TASK DIRECTIONS ▸
However many lines the data holds, transcribe them all exactly.
■ ■ ■ ■
{"formula": "gaseous Ta(SH)2", "case": "name: bis(sulfanyl)tantalum", "xc": "ωB97M-V//ωB97X-D3(BJ)", "remark": "a ground state's spin is unsure", "Ta 6s character of the excess-electron orbital in the relaxed anion [%]": 50, "Ta 5d character of the excess-electron orbital in the relaxed anion [%]": 39, "H 1s character of the excess-electron orbital in the relaxed anion [%]": 4, "contribution from outside the free atoms' occupied shells to the extra electron's orbital in the optimised anion [%]": 4, "r.m.s. radius of the attached electron's orbital in the geometry-optimised anion [Å]": 2.1}
{"formula": "gaseous TaBr2", "case": "name: tantalum dibromide", "xc": "ωB97M-V//ωB97X-D3(BJ)", "remark": "a ground state's spin is unsure", "Ta 6s character of the excess-electron orbital in the relaxed anion [%]": 60, "Ta 5d character of the excess-electron orbital in the relaxed anion [%]": 37, "r.m.s. radius of the attached electron's orbital in the geometry-optimised anion [Å]": 2.1}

First-principles data

With r2SCAN+rVV10, we obtain for La₆Sb₃AsP₂ (C2/m, monoclinic) a CIELAB lightness of 63, a CIELAB a* of 2, a CIELAB b* of -7 and a chroma in the CIE L*a*b* colour space of 7.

SOGGA predicts that GaB3N2P2 (Imm2) (remark: doubtful: it includes the strain energy of another functional's geometry) has a ΔH_f of -0.06 eV atom⁻¹.

r2SCAN+D3(BJ) gives MgZn4SeTe4 (Imm2) a static dielectric constant ε_0 of 9.6.

rSCAN predicts that K2AuI (Fm-3m) has an electron effective mass m* of 0.42 m_0.

PBEsol+SOC predicts that SnSi3 (P-4m2) has an average volume per atom of 23.3 Å^3/atom.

DFT results

Within LDA, ZrBr2Cl2 (P-1) (1 + 1 superlattice) is found to have a calculated band gap of 2.80 eV. A sheet of BeSiCS was studied in HSE06@PBE (remark: doubtful), where its electron affinity equals 4.10 eV. Within r2SCAN+D3(BJ), HfZrCl8 (P2) (1 + 1 superlattice) is found to have a mean distance from Zr to its 6 nearest neighbours of 2.498 Å and a mean distance from Hf to its 6 nearest neighbours of 2.468 Å. K2CdPbPSb (Pc) (2 + 2 superlattice) was studied in PBE, where its mean distance from Pb to its 3 nearest neighbours equals 2.922 Å and its mean distance from Cd to its 3 nearest neighbours equals 2.720 Å. Within PET-MAD-S 1.6+D3(BJ) (machine-learned potential), MgCdZn2S3Te (Pmm2) (1 + 1 superlattice) is found to have a bulk modulus of 61 GPa. Within SCAN, PbSiGe2 (P3m1) is found to have a calculated band gap of 0.00 eV. MoWB8 (Pmmm) (1 + 1 superlattice) was studied in PET-MAD-S 1.6 (machine-learned potential), where its volume equals 8.4 Å³/atom. Within PBEsol, CoPtSi2 (P4mm) is found to have a volume of 12.7 Å³/atom. A free-standing 2D crystal of GaS was studied in HSE06@PBE, where its electron affinity equals 3.45 eV. NbW2CrAs2 (P4mm) was studied in PBE, where its density equals 11.49 g/cm³, its mean distance to the nearest neighbour equals 2.614 Å, its lattice constant a equals 3.253 Å, its lattice constant c equals 9.045 Å and its mean distance from As to its 14 nearest neighbours equals 2.981 Å. Within LDA, a free-standing 2D crystal of VS2 (two layers, parallel, S over a hollow) is found to have a net magnetic moment of 0.05 μB/atom. Within r2SCAN+D3(BJ), a sheet of BiSbSe3 (two layers, parallel, Se over Sb) is found to have a calculated smallest direct gap of 0.746 eV. A free-standing 2D crystal of Bi2Te3 (two layers, turned 180°, Te over Te) was studied in HSEsol, where its ionization energy equals 5.51 eV. PdBrCl (Cc) (1 + 1 superlattice) was studied in rev-vdW-DF2, where its volume equals 25.4 Å³/atom. ZrTi2VGe4 (Pmmm) was studied in r2SCAN+rVV10, where its density of states within about 0.4 eV of the Fermi level equals 0.540 states/eV per atom. SnPbSSe (P3m1) (1 + 1 superlattice) was studied in PET-MAD-S 1.6 (machine-learned potential), where its formation energy equals -0.50 eV/atom. Within MACE-MPA-0 (machine-learned potential), AlInGaP3 (Pm) (1 + 1 superlattice) is found to have a shear modulus (Hill average) of 39.96 GPa and a Young's modulus (Hill average) of 103.3 GPa. Li4Cu2GeSb (P-4m2) (1 + 1 superlattice) was studied in r2SCAN, where its density of states within about 0.4 eV of the Fermi level equals 0.196 states/eV per atom. Within LDA, ZrNbCN (P4mm) (4 + 4 superlattice) is found to have a density of states within about 0.4 eV of the Fermi level of 0.354 states/eV per atom. Within PBEsol, KAgTa2O6 (P4/mmm) (1 + 1 superlattice) is found to have a formation energy of -2.39 eV/atom. Within optB88-vdW, a free-standing 2D crystal of InGaO2 (two layers, parallel, O over O) (remark: doubtful: the smearing may have much effect on the result) is found to have an electron affinity of 7.41 eV. Within PBEsol, CdPbHg2Se4 (P3m1) (1 + 1 superlattice) is found to have a formation energy of -0.29 eV/atom. A free-standing 2D crystal of Bi2SeTe2 (two layers, turned 180°, Te over Te) was studied in r2SCAN, where its electron affinity equals 4.40 eV. Within rev-vdW-DF2, a free-standing 2D crystal of ZrTe2 (two layers, parallel, Te over Zr) is found to have a density of states within about 0.2 eV of the Fermi level of 0.316 states/eV per atom. VW (P4/mmm) (3 + 3 superlattice) was studied in LDA, where its calculated band gap equals 0.00 eV. Cu6PdRhN2 (P4/mmm) (1 + 1 superlattice) was studied in BLYP, where its shear modulus (Hill average) equals 56.95 GPa and its Young's modulus (Hill average) equals 151.6 GPa. A free-standing 2D crystal of FeBr2 (two layers, parallel, Br over Br) was studied in PBE, where its work function equals 5.10 eV. In2AlGaSSe3 (P3m1) (2 + 2 superlattice) was studied in PBE+D3(BJ), where its mean electron effective mass equals 0.16 m_e. Within PBE, Ta2MoCo (Fm-3m) is found to have a volume of 15.7 Å³/atom. Sn2Ge2SSe3 (Pm) (4 + 4 superlattice) was studied in rev-vdW-DF2 (remark: doubtful: the k-points may have missed a band edge, or a crossing of bands), where its mean electron effective mass equals 0.23 m_e. Within PBEsol, Ta2PSbS2 (Cm) (remark: doubtful: the average over energy may be far from the value at the Fermi level itself, and can even change the other way) is found to have a density of states within about 0.4 eV of the Fermi level of 0.366 states/eV per atom. YBiO2Cl2 (P21/m) (2 + 2 superlattice) was studied in PBE (remark: doubtful: it includes the strain energy of another functional's geometry), where its formation energy equals -2.14 eV/atom.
■ ■ ■ ■
EXPECTED OUTPUT ▸
{"formula": "gaseous Ta(SH)2", "case": "name: bis(sulfanyl)tantalum", "xc": "ωB97M-V//ωB97X-D3(BJ)", "remark": "a ground state's spin is unsure", "Ta 6s character of the excess-electron orbital in the relaxed anion [%]": 50, "Ta 5d character of the excess-electron orbital in the relaxed anion [%]": 39, "H 1s character of the excess-electron orbital in the relaxed anion [%]": 4, "contribution from outside the free atoms' occupied shells to the extra electron's orbital in the optimised anion [%]": 4, "r.m.s. radius of the attached electron's orbital in the geometry-optimised anion [Å]": 2.1}
{"formula": "gaseous TaBr2", "case": "name: tantalum dibromide", "xc": "ωB97M-V//ωB97X-D3(BJ)", "remark": "a ground state's spin is unsure", "Ta 6s character of the excess-electron orbital in the relaxed anion [%]": 60, "Ta 5d character of the excess-electron orbital in the relaxed anion [%]": 37, "r.m.s. radius of the attached electron's orbital in the geometry-optimised anion [Å]": 2.1}

First-principles data

With r2SCAN+rVV10, we obtain for La₆Sb₃AsP₂ (C2/m, monoclinic) a CIELAB lightness of 63, a CIELAB a* of 2, a CIELAB b* of -7 and a chroma in the CIE L*a*b* colour space of 7.

SOGGA predicts that GaB3N2P2 (Imm2) (remark: doubtful: it includes the strain energy of another functional's geometry) has a ΔH_f of -0.06 eV atom⁻¹.

r2SCAN+D3(BJ) gives MgZn4SeTe4 (Imm2) a static dielectric constant ε_0 of 9.6.

rSCAN predicts that K2AuI (Fm-3m) has an electron effective mass m* of 0.42 m_0.

PBEsol+SOC predicts that SnSi3 (P-4m2) has an average volume per atom of 23.3 Å^3/atom.

DFT results

Within LDA, ZrBr2Cl2 (P-1) (1 + 1 superlattice) is found to have a calculated band gap of 2.80 eV. A sheet of BeSiCS was studied in HSE06@PBE (remark: doubtful), where its electron affinity equals 4.10 eV. Within r2SCAN+D3(BJ), HfZrCl8 (P2) (1 + 1 superlattice) is found to have a mean distance from Zr to its 6 nearest neighbours of 2.498 Å and a mean distance from Hf to its 6 nearest neighbours of 2.468 Å. K2CdPbPSb (Pc) (2 + 2 superlattice) was studied in PBE, where its mean distance from Pb to its 3 nearest neighbours equals 2.922 Å and its mean distance from Cd to its 3 nearest neighbours equals 2.720 Å. Within PET-MAD-S 1.6+D3(BJ) (machine-learned potential), MgCdZn2S3Te (Pmm2) (1 + 1 superlattice) is found to have a bulk modulus of 61 GPa. Within SCAN, PbSiGe2 (P3m1) is found to have a calculated band gap of 0.00 eV. MoWB8 (Pmmm) (1 + 1 superlattice) was studied in PET-MAD-S 1.6 (machine-learned potential), where its volume equals 8.4 Å³/atom. Within PBEsol, CoPtSi2 (P4mm) is found to have a volume of 12.7 Å³/atom. A free-standing 2D crystal of GaS was studied in HSE06@PBE, where its electron affinity equals 3.45 eV. NbW2CrAs2 (P4mm) was studied in PBE, where its density equals 11.49 g/cm³, its mean distance to the nearest neighbour equals 2.614 Å, its lattice constant a equals 3.253 Å, its lattice constant c equals 9.045 Å and its mean distance from As to its 14 nearest neighbours equals 2.981 Å. Within LDA, a free-standing 2D crystal of VS2 (two layers, parallel, S over a hollow) is found to have a net magnetic moment of 0.05 μB/atom. Within r2SCAN+D3(BJ), a sheet of BiSbSe3 (two layers, parallel, Se over Sb) is found to have a calculated smallest direct gap of 0.746 eV. A free-standing 2D crystal of Bi2Te3 (two layers, turned 180°, Te over Te) was studied in HSEsol, where its ionization energy equals 5.51 eV. PdBrCl (Cc) (1 + 1 superlattice) was studied in rev-vdW-DF2, where its volume equals 25.4 Å³/atom. ZrTi2VGe4 (Pmmm) was studied in r2SCAN+rVV10, where its density of states within about 0.4 eV of the Fermi level equals 0.540 states/eV per atom. SnPbSSe (P3m1) (1 + 1 superlattice) was studied in PET-MAD-S 1.6 (machine-learned potential), where its formation energy equals -0.50 eV/atom. Within MACE-MPA-0 (machine-learned potential), AlInGaP3 (Pm) (1 + 1 superlattice) is found to have a shear modulus (Hill average) of 39.96 GPa and a Young's modulus (Hill average) of 103.3 GPa. Li4Cu2GeSb (P-4m2) (1 + 1 superlattice) was studied in r2SCAN, where its density of states within about 0.4 eV of the Fermi level equals 0.196 states/eV per atom. Within LDA, ZrNbCN (P4mm) (4 + 4 superlattice) is found to have a density of states within about 0.4 eV of the Fermi level of 0.354 states/eV per atom. Within PBEsol, KAgTa2O6 (P4/mmm) (1 + 1 superlattice) is found to have a formation energy of -2.39 eV/atom. Within optB88-vdW, a free-standing 2D crystal of InGaO2 (two layers, parallel, O over O) (remark: doubtful: the smearing may have much effect on the result) is found to have an electron affinity of 7.41 eV. Within PBEsol, CdPbHg2Se4 (P3m1) (1 + 1 superlattice) is found to have a formation energy of -0.29 eV/atom. A free-standing 2D crystal of Bi2SeTe2 (two layers, turned 180°, Te over Te) was studied in r2SCAN, where its electron affinity equals 4.40 eV. Within rev-vdW-DF2, a free-standing 2D crystal of ZrTe2 (two layers, parallel, Te over Zr) is found to have a density of states within about 0.2 eV of the Fermi level of 0.316 states/eV per atom. VW (P4/mmm) (3 + 3 superlattice) was studied in LDA, where its calculated band gap equals 0.00 eV. Cu6PdRhN2 (P4/mmm) (1 + 1 superlattice) was studied in BLYP, where its shear modulus (Hill average) equals 56.95 GPa and its Young's modulus (Hill average) equals 151.6 GPa. A free-standing 2D crystal of FeBr2 (two layers, parallel, Br over Br) was studied in PBE, where its work function equals 5.10 eV. In2AlGaSSe3 (P3m1) (2 + 2 superlattice) was studied in PBE+D3(BJ), where its mean electron effective mass equals 0.16 m_e. Within PBE, Ta2MoCo (Fm-3m) is found to have a volume of 15.7 Å³/atom. Sn2Ge2SSe3 (Pm) (4 + 4 superlattice) was studied in rev-vdW-DF2 (remark: doubtful: the k-points may have missed a band edge, or a crossing of bands), where its mean electron effective mass equals 0.23 m_e. Within PBEsol, Ta2PSbS2 (Cm) (remark: doubtful: the average over energy may be far from the value at the Fermi level itself, and can even change the other way) is found to have a density of states within about 0.4 eV of the Fermi level of 0.366 states/eV per atom. YBiO2Cl2 (P21/m) (2 + 2 superlattice) was studied in PBE (remark: doubtful: it includes the strain energy of another functional's geometry), where its formation energy equals -2.14 eV/atom.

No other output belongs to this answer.